## What is expected:
The listing below holds a line with "Al 4.657 9.913 10.201" and a line with "N 9.309 6.832 12.791". Reproduce those two lines exactly, plus everything between them.

## Data section:
Relaxed structures from a DFT study of the reaction Sc (adatom) + Al (top layer) → Sc (top layer) + Al (adatom) (incorporation of an adatom) on clean AlN(10-10)

They can include metastable forms and reference structures, such as a clean host or a free molecule. Learned potentials proposed many of the starting structures, and made any amorphous part.

A slab (Al48H16N48Sc, net moment 1 μB), relaxed in r2SCAN+rVV10 with the first 48 atoms held:
113
Lattice="12.4152 0 0 0 9.9456 0 0 0 22.5" pbc="T T F"
H 0 4.48 6
H 3.104 4.48 6
H 6.208 4.48 6
H 9.311 4.48 6
H 0 9.453 6
H 3.104 9.453 6
H 6.208 9.453 6
H 9.311 9.453 6
H 0 2.213 6.542
H 3.104 2.213 6.542
H 6.208 2.213 6.542
H 9.311 2.213 6.542
H 0 7.186 6.542
H 3.104 7.186 6.542
H 6.208 7.186 6.542
H 9.311 7.186 6.542
Al 0 0 7.501
Al 3.104 0 7.501
Al 6.208 0 7.501
Al 9.311 0 7.501
N 0 1.898 7.501
N 3.104 1.898 7.501
N 6.208 1.898 7.501
N 9.311 1.898 7.501
Al 0 4.973 7.501
Al 3.104 4.973 7.501
Al 6.208 4.973 7.501
Al 9.311 4.973 7.501
N 0 6.871 7.501
N 3.104 6.871 7.501
N 6.208 6.871 7.501
N 9.311 6.871 7.501
Al 1.552 2.486 8.397
Al 4.656 2.486 8.397
Al 7.76 2.486 8.397
Al 10.863 2.486 8.397
N 1.552 4.385 8.397
N 4.656 4.385 8.397
N 7.76 4.385 8.397
N 10.863 4.385 8.397
Al 1.552 7.459 8.397
Al 4.656 7.459 8.397
Al 7.76 7.459 8.397
Al 10.863 7.459 8.397
N 1.552 9.357 8.397
N 4.656 9.357 8.397
N 7.76 9.357 8.397
N 10.863 9.357 8.397
N 1.542 1.885 10.195
N 4.665 1.886 10.196
N 7.75 1.875 10.161
N 10.875 1.873 10.159
Al 1.545 4.932 10.215
Al 4.661 4.933 10.215
Al 7.743 4.946 10.168
Al 10.88 4.946 10.168
N 1.544 6.845 10.192
N 4.664 6.846 10.192
N 7.755 6.847 10.169
N 10.867 6.846 10.169
Al 1.55 9.914 10.201
Al 4.657 9.913 10.201
Al 7.752 9.918 10.187
Al 10.872 9.917 10.187
Al 9.316 2.445 11.022
N 9.31 4.339 11.003
Al 9.311 7.487 11.013
N 9.311 9.349 11.046
Al 3.102 2.48 11.062
Al 6.234 2.474 11.082
Al 12.388 2.473 11.087
N 3.104 4.366 11.112
N 6.234 4.367 11.128
N 12.388 4.366 11.126
Al 3.104 7.45 11.058
Al 6.223 7.457 11.073
Al 12.4 7.455 11.073
N 0 9.342 11.091
N 3.104 9.339 11.09
N 6.208 9.344 11.092
Al 9.312 4.97 12.713
N 9.319 1.84 12.775
N 9.309 6.832 12.791
N 3.104 1.857 12.904
N 6.254 1.879 12.929
N 12.372 1.877 12.925
N 3.104 6.819 12.905
N 6.24 6.814 12.92
N 12.382 6.808 12.919
Al 9.313 9.896 12.906
Al 3.102 4.916 12.992
Al 6.23 4.919 12.991
Al 12.386 4.91 12.989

## Result of the exercise:
Al 4.657 9.913 10.201
Al 7.752 9.918 10.187
Al 10.872 9.917 10.187
Al 9.316 2.445 11.022
N 9.31 4.339 11.003
Al 9.311 7.487 11.013
N 9.311 9.349 11.046
Al 3.102 2.48 11.062
Al 6.234 2.474 11.082
Al 12.388 2.473 11.087
N 3.104 4.366 11.112
N 6.234 4.367 11.128
N 12.388 4.366 11.126
Al 3.104 7.45 11.058
Al 6.223 7.457 11.073
Al 12.4 7.455 11.073
N 0 9.342 11.091
N 3.104 9.339 11.09
N 6.208 9.344 11.092
Al 9.312 4.97 12.713
N 9.319 1.84 12.775
N 9.309 6.832 12.791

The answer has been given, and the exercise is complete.